* WHAT IS EXPECTED
In the entries below, find the line with "When La2PbI2 (R-3m)" and print exactly every line from there up to and including the line with "is 8.678 eV.", with no other lines.

Collected data entries
####################

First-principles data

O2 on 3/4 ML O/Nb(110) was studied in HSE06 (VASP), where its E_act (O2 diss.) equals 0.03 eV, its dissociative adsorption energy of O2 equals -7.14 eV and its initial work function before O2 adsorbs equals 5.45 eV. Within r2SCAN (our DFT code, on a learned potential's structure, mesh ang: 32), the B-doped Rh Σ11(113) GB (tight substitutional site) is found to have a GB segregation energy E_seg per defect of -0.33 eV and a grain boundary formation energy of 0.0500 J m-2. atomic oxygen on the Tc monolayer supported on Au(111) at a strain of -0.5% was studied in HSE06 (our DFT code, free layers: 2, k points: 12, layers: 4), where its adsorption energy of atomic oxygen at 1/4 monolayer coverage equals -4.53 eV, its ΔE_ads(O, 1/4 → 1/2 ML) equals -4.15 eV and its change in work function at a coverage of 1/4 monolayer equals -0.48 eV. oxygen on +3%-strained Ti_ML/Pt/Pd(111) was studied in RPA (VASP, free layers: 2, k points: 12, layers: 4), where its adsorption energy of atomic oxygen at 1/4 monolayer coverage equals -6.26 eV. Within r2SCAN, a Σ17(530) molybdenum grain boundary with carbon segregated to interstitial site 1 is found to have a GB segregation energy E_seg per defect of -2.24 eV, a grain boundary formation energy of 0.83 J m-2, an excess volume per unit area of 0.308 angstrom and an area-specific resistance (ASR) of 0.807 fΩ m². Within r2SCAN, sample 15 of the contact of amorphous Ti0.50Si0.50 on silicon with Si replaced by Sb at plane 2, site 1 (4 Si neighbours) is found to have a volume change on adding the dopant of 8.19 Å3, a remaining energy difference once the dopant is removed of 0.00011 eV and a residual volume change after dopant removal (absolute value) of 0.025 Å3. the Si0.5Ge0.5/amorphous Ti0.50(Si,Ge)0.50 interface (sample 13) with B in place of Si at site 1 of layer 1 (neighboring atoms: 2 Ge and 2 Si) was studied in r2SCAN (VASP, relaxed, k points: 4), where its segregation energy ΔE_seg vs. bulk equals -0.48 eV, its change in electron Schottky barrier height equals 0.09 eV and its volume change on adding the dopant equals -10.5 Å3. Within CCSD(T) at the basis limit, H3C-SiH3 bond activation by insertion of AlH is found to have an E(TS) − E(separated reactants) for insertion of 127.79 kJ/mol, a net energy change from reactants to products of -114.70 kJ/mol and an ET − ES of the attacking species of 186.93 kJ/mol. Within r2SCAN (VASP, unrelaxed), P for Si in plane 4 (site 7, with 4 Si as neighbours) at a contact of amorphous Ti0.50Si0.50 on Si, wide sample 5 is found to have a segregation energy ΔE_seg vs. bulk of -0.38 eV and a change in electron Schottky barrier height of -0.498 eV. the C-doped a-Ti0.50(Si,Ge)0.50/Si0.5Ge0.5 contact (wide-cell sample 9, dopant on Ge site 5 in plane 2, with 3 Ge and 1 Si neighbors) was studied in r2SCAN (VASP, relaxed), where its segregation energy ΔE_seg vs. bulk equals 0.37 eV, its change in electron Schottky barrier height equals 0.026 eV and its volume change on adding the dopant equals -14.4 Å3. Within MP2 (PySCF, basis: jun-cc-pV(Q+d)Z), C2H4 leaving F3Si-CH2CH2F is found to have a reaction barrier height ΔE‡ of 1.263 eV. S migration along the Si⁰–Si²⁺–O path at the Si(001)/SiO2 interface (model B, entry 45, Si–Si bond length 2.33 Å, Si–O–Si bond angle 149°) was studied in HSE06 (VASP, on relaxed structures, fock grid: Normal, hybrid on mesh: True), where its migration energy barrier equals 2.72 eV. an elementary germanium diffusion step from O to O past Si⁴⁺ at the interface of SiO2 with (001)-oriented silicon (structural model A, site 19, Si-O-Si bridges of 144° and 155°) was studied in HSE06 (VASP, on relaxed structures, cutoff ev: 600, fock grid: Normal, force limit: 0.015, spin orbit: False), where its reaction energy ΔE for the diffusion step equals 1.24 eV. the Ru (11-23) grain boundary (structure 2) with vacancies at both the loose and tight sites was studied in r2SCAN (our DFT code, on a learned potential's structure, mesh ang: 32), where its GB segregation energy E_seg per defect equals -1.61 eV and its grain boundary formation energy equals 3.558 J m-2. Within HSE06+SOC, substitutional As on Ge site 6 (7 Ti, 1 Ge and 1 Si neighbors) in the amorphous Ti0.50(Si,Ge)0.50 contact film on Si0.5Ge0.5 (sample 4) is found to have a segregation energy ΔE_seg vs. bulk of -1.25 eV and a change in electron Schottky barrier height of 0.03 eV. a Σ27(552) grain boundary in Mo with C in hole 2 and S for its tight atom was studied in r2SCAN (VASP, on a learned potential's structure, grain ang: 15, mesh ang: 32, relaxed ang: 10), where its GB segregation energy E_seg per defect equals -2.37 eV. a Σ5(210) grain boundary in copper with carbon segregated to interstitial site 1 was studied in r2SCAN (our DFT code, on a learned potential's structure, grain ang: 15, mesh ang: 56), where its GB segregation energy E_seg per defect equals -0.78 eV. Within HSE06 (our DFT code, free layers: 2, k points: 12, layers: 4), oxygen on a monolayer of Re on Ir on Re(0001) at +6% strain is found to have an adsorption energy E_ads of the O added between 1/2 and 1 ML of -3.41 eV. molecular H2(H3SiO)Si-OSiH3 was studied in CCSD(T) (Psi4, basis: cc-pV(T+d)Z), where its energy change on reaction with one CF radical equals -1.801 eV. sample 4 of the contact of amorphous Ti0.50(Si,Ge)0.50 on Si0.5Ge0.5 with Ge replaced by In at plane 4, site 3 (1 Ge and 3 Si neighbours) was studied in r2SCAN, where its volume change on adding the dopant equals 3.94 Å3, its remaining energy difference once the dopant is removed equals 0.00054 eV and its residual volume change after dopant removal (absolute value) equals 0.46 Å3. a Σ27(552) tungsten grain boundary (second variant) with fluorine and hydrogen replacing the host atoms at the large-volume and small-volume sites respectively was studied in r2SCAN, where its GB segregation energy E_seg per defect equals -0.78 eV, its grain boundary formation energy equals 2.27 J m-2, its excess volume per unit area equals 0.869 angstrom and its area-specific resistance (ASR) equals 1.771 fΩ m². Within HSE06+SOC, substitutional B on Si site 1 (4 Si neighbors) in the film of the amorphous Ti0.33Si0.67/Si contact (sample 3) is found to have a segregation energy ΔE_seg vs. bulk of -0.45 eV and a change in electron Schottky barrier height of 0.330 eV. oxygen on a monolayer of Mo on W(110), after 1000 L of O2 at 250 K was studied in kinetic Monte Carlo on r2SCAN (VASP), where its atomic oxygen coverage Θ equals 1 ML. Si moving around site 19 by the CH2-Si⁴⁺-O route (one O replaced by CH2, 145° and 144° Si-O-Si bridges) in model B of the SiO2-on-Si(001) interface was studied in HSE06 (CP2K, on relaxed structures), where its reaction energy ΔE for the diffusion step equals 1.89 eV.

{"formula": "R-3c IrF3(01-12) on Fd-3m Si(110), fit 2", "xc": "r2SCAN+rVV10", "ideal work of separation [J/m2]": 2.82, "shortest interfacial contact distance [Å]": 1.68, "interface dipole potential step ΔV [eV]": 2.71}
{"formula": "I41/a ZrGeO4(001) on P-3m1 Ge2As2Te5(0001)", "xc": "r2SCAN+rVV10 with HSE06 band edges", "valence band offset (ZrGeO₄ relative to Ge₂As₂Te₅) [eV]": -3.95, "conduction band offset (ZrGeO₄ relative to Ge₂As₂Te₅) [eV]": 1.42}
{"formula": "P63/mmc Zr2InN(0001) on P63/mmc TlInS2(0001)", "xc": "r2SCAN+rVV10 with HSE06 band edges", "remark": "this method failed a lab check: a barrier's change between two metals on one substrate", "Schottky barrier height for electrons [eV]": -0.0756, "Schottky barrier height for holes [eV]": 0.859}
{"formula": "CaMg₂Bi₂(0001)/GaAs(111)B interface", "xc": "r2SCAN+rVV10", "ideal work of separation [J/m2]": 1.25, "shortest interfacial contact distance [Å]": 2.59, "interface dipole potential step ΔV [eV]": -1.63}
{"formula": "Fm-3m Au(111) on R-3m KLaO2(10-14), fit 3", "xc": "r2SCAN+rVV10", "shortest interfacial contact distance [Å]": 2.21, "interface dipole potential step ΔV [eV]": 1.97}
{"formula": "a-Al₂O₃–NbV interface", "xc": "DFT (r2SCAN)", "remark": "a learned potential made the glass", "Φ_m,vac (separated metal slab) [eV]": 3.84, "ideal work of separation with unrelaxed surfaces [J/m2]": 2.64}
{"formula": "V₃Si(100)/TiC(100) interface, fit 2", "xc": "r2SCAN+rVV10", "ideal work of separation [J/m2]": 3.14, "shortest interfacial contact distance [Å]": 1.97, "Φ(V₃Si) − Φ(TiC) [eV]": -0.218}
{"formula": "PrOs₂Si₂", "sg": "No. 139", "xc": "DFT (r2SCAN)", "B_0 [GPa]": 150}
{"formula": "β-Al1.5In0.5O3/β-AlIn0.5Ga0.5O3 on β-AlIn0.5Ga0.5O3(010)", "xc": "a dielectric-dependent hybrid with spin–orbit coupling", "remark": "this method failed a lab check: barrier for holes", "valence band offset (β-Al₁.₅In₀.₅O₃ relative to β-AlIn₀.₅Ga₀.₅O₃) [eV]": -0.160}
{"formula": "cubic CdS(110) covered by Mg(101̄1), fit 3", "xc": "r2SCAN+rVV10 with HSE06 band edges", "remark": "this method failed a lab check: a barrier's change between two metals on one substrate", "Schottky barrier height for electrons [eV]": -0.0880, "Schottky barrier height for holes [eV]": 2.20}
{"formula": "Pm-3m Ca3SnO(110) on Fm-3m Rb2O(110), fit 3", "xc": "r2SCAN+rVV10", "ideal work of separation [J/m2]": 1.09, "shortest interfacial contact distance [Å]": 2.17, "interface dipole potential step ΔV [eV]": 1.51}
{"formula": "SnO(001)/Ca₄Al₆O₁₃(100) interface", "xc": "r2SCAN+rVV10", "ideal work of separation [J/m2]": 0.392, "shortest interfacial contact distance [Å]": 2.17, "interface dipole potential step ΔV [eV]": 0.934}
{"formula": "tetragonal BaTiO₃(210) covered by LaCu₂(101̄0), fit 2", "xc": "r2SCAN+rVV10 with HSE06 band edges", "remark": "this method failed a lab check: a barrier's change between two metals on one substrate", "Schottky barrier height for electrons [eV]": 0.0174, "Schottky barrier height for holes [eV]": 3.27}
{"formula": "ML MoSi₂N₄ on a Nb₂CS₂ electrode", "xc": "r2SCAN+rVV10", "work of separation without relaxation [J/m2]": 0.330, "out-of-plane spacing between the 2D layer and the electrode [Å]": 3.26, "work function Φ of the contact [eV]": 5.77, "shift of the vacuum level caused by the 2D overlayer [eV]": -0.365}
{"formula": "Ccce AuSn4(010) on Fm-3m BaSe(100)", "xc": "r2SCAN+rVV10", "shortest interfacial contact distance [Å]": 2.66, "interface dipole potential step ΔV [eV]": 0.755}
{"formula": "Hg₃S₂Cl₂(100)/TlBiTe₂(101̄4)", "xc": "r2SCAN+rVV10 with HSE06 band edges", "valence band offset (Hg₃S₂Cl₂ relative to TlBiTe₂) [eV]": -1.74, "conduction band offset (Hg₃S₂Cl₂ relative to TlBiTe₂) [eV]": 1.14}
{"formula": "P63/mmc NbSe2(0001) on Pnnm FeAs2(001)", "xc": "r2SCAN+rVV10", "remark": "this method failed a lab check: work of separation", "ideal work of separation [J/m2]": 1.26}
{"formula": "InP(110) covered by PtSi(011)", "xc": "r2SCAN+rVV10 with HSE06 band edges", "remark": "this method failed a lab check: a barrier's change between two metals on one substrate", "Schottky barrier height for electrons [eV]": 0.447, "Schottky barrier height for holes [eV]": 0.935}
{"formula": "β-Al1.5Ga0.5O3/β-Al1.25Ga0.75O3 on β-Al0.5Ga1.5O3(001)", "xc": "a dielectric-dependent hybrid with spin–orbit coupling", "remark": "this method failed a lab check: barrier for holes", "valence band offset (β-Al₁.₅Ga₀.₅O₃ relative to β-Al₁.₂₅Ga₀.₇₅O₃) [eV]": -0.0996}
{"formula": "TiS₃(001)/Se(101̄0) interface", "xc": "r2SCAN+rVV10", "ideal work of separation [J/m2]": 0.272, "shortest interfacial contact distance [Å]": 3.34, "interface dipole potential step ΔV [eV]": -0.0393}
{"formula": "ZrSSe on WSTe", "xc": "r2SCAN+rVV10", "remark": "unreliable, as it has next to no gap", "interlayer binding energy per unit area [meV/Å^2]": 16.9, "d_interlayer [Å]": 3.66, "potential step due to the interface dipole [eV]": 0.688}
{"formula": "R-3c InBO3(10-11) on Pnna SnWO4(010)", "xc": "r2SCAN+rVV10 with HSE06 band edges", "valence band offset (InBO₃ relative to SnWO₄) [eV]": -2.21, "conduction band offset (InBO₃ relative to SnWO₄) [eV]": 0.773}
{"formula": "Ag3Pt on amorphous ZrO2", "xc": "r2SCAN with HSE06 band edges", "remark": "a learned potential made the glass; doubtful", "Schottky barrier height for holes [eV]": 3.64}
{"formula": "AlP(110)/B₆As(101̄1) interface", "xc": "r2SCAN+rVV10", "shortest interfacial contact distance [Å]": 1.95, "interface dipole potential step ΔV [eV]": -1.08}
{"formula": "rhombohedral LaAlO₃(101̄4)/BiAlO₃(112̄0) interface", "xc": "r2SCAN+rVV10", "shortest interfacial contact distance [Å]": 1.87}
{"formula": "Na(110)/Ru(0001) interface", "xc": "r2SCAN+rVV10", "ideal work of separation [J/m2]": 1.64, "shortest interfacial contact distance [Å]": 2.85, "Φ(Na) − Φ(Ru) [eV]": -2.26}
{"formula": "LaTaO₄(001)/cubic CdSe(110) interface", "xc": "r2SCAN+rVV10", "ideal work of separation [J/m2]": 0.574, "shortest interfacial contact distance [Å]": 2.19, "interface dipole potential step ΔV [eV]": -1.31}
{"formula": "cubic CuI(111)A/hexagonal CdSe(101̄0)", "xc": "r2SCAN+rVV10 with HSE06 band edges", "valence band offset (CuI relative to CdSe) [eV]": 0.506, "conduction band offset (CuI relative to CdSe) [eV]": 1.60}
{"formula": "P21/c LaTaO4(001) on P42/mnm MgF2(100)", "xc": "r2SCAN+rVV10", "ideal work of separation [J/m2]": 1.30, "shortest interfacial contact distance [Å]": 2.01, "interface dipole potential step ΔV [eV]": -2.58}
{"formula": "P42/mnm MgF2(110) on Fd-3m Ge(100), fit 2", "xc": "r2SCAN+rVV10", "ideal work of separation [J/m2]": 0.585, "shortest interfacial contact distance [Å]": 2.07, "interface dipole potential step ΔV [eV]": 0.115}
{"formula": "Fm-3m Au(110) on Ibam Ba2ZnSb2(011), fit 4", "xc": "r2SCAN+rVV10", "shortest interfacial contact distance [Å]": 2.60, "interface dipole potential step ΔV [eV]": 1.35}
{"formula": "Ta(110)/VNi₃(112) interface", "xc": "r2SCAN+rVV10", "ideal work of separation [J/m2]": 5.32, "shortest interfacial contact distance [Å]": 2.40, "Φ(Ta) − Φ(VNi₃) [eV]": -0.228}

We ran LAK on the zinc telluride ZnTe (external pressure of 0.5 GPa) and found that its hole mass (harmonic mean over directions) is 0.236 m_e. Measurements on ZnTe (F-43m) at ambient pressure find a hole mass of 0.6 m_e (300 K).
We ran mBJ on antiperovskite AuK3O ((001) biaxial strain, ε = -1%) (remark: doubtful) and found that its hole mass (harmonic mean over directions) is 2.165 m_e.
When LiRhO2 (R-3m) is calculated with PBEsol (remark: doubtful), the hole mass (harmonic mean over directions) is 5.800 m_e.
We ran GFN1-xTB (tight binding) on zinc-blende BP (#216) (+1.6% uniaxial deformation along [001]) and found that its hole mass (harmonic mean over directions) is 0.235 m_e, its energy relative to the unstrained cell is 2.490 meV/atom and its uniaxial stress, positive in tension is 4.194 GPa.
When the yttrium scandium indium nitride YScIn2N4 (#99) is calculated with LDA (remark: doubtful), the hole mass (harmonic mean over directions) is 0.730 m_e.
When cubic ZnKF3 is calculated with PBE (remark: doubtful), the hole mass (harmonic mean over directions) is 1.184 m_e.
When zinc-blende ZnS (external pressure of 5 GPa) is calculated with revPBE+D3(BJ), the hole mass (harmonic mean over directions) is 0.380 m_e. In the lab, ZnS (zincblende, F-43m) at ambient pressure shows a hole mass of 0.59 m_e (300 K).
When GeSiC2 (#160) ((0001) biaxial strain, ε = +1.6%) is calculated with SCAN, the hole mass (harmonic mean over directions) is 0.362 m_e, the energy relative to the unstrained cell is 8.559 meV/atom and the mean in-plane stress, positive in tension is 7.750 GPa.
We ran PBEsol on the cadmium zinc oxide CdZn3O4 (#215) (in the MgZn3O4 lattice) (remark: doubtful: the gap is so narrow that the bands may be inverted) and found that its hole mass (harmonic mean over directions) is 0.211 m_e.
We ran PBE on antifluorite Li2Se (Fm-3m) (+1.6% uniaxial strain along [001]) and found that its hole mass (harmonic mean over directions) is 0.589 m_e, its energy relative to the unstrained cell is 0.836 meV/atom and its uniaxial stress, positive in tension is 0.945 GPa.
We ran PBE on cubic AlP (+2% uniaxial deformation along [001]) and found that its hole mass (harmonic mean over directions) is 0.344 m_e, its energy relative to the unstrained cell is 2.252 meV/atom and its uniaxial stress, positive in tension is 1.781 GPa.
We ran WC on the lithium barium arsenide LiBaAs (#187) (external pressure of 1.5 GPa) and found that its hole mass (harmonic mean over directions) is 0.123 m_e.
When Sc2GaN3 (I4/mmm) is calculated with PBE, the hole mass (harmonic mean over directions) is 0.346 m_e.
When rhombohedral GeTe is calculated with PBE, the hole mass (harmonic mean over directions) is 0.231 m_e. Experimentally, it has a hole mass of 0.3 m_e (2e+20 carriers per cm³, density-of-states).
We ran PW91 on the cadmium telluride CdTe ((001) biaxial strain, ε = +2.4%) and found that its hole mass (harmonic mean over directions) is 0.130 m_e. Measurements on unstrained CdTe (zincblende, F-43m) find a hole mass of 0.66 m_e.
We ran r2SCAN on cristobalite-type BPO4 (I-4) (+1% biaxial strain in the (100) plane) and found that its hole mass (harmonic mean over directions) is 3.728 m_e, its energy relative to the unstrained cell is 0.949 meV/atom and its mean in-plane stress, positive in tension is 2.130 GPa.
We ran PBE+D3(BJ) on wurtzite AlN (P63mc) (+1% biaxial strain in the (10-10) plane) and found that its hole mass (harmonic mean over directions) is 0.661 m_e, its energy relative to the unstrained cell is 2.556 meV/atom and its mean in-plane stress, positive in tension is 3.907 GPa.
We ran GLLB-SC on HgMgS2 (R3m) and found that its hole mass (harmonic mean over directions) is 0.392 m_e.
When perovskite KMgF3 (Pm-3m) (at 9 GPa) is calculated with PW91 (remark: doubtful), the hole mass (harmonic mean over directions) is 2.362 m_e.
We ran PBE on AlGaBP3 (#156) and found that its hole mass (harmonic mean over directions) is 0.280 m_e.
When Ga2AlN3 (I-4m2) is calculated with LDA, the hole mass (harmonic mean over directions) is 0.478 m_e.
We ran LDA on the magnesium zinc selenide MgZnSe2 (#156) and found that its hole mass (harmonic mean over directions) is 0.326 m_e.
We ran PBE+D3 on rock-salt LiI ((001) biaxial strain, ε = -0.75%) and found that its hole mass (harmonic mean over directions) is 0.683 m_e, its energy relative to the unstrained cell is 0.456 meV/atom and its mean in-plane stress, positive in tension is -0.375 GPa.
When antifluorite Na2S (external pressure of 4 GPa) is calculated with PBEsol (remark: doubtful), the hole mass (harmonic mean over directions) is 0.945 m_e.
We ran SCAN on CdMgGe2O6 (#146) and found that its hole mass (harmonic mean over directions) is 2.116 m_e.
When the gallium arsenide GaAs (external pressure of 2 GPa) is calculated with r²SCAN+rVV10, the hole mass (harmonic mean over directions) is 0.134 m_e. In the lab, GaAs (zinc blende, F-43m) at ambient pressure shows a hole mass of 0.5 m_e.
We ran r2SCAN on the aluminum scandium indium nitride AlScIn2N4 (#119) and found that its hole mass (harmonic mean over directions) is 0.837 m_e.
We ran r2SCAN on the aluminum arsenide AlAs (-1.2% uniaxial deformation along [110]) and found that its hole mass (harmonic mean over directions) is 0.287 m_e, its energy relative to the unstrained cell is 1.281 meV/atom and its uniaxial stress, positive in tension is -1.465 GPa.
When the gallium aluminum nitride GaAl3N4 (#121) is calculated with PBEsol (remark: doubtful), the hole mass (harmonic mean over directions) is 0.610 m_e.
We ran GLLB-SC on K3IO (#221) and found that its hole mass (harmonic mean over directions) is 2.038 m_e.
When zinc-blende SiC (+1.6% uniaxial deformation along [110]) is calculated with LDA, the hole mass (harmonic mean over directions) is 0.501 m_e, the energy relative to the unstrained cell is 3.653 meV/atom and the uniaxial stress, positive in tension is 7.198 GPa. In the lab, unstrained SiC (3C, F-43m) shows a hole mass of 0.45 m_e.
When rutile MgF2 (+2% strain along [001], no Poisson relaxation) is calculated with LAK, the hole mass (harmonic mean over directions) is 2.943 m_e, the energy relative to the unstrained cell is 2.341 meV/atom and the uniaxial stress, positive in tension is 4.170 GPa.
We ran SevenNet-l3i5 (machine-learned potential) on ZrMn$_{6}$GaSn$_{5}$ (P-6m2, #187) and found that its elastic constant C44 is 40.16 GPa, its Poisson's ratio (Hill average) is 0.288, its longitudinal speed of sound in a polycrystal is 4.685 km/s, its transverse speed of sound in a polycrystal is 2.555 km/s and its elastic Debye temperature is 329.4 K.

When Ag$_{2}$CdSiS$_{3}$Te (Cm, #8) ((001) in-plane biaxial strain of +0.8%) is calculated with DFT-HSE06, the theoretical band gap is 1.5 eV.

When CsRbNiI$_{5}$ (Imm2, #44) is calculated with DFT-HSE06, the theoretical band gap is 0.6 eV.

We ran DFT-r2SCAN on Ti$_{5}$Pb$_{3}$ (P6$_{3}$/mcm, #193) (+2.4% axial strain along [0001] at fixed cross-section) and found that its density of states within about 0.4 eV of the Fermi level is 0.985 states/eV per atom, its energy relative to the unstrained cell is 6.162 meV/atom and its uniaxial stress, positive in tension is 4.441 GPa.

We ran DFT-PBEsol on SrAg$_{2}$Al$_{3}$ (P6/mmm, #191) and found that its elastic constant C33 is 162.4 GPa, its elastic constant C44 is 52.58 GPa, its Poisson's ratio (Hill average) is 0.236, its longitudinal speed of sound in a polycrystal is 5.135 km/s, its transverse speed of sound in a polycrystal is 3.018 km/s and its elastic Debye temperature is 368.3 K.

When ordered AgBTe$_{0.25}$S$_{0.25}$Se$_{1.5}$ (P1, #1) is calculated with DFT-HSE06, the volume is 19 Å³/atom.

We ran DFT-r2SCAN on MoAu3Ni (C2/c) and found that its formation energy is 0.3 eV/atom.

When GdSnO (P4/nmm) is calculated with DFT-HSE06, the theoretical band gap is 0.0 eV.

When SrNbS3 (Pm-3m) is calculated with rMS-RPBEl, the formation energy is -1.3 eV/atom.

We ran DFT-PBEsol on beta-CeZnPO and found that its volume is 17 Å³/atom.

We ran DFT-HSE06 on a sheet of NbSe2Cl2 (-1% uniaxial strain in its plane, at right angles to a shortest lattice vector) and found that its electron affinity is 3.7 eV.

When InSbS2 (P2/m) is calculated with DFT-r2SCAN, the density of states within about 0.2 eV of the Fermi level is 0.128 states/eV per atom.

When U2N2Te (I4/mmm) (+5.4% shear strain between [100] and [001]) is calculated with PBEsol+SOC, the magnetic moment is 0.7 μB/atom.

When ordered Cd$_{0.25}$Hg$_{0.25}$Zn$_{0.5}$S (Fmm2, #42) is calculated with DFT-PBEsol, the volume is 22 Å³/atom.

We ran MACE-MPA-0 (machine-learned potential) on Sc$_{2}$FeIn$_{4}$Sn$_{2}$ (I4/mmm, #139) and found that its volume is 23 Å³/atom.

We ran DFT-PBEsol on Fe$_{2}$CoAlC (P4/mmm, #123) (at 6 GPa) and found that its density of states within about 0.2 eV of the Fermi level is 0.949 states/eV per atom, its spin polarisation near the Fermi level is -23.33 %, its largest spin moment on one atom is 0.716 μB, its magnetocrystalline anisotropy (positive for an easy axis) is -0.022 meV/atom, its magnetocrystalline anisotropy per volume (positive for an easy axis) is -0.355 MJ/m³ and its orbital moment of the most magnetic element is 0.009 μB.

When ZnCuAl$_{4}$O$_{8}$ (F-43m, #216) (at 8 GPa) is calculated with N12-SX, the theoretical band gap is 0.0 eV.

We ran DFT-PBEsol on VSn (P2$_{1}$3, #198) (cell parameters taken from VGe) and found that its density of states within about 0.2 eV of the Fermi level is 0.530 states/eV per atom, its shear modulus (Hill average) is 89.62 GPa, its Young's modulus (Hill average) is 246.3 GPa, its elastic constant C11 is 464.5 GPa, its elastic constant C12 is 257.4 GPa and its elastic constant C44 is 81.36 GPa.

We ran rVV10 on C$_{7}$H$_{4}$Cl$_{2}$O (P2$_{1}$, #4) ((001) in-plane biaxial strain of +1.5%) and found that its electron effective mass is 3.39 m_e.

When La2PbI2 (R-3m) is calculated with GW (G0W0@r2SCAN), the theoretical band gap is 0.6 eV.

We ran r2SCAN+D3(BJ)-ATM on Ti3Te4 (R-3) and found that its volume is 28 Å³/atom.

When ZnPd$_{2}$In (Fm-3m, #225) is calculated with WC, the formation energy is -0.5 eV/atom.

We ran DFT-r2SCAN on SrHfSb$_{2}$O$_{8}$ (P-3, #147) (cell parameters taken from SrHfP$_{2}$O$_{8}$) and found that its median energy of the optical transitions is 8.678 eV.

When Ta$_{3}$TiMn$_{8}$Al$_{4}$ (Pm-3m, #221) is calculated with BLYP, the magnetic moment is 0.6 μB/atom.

####################

* OUTPUT OF THE TASK
When La2PbI2 (R-3m) is calculated with GW (G0W0@r2SCAN), the theoretical band gap is 0.6 eV.

We ran r2SCAN+D3(BJ)-ATM on Ti3Te4 (R-3) and found that its volume is 28 Å³/atom.

When ZnPd$_{2}$In (Fm-3m, #225) is calculated with WC, the formation energy is -0.5 eV/atom.

We ran DFT-r2SCAN on SrHfSb$_{2}$O$_{8}$ (P-3, #147) (cell parameters taken from SrHfP$_{2}$O$_{8}$) and found that its median energy of the optical transitions is 8.678 eV.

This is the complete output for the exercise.